Work to be completed: Your answer must hold only the lines below from the line containing "Simulation summary" through the line containing "constants 569.7 K |", each reproduced exactly.

== Records supplied

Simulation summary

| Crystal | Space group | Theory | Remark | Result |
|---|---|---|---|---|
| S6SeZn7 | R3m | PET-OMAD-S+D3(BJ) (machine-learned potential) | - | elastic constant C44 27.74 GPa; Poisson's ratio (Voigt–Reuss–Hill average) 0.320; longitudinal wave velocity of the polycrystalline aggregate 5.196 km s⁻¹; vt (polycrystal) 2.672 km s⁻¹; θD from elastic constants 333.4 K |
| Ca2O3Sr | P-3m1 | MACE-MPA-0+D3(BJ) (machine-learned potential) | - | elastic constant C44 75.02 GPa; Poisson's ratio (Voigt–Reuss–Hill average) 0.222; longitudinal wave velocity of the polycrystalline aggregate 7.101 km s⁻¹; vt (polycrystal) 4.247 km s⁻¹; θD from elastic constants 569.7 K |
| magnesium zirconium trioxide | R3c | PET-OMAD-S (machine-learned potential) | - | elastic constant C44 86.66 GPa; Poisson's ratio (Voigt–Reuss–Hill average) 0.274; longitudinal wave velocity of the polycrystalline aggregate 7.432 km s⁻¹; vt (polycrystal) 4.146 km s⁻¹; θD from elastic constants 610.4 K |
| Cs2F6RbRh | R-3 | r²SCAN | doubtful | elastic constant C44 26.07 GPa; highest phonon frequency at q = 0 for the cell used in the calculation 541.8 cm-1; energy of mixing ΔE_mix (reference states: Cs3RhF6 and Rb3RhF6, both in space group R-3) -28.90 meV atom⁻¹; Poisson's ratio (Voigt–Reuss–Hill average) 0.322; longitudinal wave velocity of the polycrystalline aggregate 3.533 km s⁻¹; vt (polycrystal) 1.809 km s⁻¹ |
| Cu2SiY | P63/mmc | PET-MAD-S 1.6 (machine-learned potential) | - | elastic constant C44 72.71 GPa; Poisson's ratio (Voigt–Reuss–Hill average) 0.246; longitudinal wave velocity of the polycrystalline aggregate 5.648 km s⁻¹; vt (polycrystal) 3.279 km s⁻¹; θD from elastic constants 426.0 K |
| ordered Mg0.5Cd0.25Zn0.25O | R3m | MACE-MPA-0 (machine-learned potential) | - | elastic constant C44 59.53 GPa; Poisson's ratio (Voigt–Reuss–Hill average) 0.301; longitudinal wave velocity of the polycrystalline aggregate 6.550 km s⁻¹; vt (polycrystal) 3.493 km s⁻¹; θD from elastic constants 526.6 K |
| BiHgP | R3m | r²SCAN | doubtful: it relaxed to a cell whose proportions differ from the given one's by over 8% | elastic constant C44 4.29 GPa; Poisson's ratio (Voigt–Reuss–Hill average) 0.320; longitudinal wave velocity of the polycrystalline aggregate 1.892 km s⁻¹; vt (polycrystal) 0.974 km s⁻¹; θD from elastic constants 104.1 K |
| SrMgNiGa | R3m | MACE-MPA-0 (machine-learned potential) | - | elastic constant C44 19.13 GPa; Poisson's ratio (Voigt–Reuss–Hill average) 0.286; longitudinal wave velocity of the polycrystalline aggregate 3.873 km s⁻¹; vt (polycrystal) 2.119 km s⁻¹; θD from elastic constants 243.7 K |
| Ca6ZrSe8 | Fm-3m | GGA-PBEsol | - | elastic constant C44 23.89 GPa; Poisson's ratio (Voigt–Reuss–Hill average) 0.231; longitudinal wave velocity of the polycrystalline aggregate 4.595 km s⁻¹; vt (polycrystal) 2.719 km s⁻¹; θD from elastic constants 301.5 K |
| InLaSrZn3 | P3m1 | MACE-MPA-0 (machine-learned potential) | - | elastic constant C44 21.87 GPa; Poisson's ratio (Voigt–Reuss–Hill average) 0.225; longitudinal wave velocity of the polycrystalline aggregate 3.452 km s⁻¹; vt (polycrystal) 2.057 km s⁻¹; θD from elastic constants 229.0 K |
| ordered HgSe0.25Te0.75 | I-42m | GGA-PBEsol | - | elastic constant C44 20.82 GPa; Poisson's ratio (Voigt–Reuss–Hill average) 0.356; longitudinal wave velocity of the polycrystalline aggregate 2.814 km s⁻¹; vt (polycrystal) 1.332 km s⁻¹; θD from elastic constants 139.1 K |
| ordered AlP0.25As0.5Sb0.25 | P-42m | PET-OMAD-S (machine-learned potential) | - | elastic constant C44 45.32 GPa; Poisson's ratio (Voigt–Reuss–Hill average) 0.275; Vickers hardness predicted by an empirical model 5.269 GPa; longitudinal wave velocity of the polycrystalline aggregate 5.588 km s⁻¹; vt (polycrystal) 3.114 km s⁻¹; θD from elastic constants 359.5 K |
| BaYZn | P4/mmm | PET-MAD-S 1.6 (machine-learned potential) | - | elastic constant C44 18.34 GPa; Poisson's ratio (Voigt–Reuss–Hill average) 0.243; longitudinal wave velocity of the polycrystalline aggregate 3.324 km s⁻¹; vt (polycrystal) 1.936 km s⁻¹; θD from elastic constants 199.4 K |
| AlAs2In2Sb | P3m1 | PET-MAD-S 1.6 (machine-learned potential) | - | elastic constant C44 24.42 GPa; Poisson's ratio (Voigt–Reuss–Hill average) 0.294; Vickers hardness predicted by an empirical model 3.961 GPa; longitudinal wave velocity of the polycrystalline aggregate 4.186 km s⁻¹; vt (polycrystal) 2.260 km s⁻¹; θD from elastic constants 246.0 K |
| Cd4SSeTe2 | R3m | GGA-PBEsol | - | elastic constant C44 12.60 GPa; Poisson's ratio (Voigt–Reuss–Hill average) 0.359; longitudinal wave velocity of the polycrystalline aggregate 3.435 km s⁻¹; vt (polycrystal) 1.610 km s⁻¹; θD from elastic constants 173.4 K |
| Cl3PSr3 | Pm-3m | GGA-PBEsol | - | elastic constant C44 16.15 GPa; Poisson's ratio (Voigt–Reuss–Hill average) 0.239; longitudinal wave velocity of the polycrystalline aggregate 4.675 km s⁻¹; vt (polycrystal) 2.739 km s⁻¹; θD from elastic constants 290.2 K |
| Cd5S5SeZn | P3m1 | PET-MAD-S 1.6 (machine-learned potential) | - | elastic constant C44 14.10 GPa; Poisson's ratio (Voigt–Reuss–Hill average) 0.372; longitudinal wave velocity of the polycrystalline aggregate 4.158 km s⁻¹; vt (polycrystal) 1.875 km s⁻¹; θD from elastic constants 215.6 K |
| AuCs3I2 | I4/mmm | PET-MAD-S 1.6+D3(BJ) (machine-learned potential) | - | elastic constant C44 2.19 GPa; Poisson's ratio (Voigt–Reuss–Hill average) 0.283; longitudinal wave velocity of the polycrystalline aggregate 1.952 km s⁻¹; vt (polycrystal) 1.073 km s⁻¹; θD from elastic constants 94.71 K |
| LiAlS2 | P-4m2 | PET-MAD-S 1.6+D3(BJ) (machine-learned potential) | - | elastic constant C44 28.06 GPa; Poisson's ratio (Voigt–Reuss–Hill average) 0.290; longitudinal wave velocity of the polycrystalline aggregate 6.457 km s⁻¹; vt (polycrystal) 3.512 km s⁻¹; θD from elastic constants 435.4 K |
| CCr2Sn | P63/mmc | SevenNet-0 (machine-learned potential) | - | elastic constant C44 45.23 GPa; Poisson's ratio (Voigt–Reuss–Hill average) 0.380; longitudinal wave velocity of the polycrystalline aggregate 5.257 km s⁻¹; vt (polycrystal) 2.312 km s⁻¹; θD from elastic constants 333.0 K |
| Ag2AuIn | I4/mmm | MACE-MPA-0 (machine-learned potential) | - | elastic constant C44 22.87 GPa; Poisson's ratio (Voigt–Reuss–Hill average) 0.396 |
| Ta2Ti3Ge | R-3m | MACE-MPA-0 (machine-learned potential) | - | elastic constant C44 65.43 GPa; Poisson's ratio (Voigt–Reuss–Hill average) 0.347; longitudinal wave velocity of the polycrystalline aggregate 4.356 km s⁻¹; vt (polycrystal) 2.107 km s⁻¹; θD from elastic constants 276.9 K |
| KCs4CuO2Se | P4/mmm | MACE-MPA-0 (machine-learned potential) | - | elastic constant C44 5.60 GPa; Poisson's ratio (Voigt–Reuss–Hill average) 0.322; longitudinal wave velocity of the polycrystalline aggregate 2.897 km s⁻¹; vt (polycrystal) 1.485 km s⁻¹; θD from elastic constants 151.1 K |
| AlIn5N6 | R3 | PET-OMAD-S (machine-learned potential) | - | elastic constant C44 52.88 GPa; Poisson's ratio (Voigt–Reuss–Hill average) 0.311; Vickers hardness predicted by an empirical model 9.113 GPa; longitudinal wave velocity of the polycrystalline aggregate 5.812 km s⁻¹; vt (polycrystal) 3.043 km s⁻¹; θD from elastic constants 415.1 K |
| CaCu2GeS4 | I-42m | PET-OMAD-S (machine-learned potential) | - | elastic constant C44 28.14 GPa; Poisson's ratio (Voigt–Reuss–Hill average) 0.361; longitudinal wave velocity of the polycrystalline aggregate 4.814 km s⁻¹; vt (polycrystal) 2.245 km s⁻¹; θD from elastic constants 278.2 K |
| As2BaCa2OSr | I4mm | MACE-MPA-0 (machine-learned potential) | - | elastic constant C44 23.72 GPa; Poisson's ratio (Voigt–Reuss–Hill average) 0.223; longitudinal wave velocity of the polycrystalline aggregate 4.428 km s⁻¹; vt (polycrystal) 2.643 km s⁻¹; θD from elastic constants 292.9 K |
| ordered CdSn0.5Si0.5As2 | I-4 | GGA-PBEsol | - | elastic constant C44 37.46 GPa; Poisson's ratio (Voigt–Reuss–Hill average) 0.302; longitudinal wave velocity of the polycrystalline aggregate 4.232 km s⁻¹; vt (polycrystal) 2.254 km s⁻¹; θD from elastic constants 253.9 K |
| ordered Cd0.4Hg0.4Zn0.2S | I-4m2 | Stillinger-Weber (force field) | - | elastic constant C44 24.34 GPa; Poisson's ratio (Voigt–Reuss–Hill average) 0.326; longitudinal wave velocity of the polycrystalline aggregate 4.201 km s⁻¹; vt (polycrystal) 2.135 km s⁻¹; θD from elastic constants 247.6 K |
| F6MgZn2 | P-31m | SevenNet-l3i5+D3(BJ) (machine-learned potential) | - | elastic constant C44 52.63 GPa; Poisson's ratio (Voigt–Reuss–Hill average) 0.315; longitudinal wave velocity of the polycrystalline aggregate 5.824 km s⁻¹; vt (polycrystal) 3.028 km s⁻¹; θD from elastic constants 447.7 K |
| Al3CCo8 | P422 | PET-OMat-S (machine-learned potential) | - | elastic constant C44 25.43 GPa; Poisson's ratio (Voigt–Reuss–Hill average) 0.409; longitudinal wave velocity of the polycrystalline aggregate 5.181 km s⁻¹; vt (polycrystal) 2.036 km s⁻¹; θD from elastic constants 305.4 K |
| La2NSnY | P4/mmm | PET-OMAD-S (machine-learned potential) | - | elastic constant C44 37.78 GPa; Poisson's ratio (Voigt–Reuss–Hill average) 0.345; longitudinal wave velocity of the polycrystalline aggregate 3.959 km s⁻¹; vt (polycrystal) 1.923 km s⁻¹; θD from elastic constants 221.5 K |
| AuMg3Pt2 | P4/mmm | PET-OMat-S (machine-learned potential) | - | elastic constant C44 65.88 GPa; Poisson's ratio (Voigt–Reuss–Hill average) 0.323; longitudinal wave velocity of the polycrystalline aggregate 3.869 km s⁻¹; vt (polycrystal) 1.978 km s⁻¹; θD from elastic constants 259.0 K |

====
== Records supplied

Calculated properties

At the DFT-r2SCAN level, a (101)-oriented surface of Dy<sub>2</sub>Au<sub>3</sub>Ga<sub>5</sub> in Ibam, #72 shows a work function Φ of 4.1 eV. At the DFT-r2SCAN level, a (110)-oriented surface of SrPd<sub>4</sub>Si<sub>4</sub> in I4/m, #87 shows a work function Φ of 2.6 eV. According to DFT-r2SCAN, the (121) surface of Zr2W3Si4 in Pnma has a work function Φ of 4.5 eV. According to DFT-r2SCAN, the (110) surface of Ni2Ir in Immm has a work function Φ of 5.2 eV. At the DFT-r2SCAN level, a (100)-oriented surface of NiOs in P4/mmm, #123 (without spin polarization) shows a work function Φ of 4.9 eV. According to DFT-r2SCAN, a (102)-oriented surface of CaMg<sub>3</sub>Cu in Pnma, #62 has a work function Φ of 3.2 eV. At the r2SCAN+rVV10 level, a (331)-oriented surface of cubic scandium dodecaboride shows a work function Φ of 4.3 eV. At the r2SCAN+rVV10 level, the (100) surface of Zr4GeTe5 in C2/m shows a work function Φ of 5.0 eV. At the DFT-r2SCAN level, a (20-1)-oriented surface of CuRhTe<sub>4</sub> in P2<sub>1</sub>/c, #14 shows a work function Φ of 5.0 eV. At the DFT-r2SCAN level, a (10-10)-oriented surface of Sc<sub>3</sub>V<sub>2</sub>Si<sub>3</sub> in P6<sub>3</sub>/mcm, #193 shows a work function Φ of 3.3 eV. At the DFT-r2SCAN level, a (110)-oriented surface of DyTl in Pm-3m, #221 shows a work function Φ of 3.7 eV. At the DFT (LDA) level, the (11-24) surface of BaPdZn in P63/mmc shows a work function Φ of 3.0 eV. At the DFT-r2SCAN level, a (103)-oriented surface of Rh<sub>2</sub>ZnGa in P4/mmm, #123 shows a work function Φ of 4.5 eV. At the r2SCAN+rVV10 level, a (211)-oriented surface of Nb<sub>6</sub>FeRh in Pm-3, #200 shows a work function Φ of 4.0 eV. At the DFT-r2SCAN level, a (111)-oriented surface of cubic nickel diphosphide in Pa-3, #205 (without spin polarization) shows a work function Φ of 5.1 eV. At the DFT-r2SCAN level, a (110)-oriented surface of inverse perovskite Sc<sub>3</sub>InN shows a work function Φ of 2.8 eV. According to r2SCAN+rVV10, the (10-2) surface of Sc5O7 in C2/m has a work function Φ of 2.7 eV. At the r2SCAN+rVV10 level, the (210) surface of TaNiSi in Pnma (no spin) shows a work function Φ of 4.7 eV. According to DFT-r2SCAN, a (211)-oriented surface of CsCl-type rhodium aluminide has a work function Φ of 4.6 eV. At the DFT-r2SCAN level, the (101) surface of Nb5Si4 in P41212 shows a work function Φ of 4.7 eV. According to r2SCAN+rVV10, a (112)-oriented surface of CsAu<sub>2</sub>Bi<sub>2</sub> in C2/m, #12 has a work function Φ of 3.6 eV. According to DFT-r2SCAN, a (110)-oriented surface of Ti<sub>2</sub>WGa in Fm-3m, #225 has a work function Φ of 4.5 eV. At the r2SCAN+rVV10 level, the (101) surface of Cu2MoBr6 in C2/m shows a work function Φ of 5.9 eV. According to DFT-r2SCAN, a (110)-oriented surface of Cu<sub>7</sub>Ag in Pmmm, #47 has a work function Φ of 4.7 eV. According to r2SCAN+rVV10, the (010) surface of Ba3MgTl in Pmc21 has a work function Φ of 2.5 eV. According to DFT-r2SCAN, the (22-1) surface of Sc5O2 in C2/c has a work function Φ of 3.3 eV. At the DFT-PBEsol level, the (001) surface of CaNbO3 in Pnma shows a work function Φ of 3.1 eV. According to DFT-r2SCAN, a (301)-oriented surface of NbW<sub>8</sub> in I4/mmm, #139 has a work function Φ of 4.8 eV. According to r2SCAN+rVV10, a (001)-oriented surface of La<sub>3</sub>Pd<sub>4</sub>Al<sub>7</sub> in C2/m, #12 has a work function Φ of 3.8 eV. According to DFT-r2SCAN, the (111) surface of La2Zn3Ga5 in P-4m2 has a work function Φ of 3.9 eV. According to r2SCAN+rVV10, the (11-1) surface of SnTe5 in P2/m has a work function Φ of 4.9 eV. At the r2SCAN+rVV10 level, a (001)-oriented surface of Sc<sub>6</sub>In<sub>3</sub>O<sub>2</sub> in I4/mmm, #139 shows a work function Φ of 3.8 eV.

====

Result of the exercise:
Simulation summary

| Crystal | Space group | Theory | Remark | Result |
|---|---|---|---|---|
| S6SeZn7 | R3m | PET-OMAD-S+D3(BJ) (machine-learned potential) | - | elastic constant C44 27.74 GPa; Poisson's ratio (Voigt–Reuss–Hill average) 0.320; longitudinal wave velocity of the polycrystalline aggregate 5.196 km s⁻¹; vt (polycrystal) 2.672 km s⁻¹; θD from elastic constants 333.4 K |
| Ca2O3Sr | P-3m1 | MACE-MPA-0+D3(BJ) (machine-learned potential) | - | elastic constant C44 75.02 GPa; Poisson's ratio (Voigt–Reuss–Hill average) 0.222; longitudinal wave velocity of the polycrystalline aggregate 7.101 km s⁻¹; vt (polycrystal) 4.247 km s⁻¹; θD from elastic constants 569.7 K |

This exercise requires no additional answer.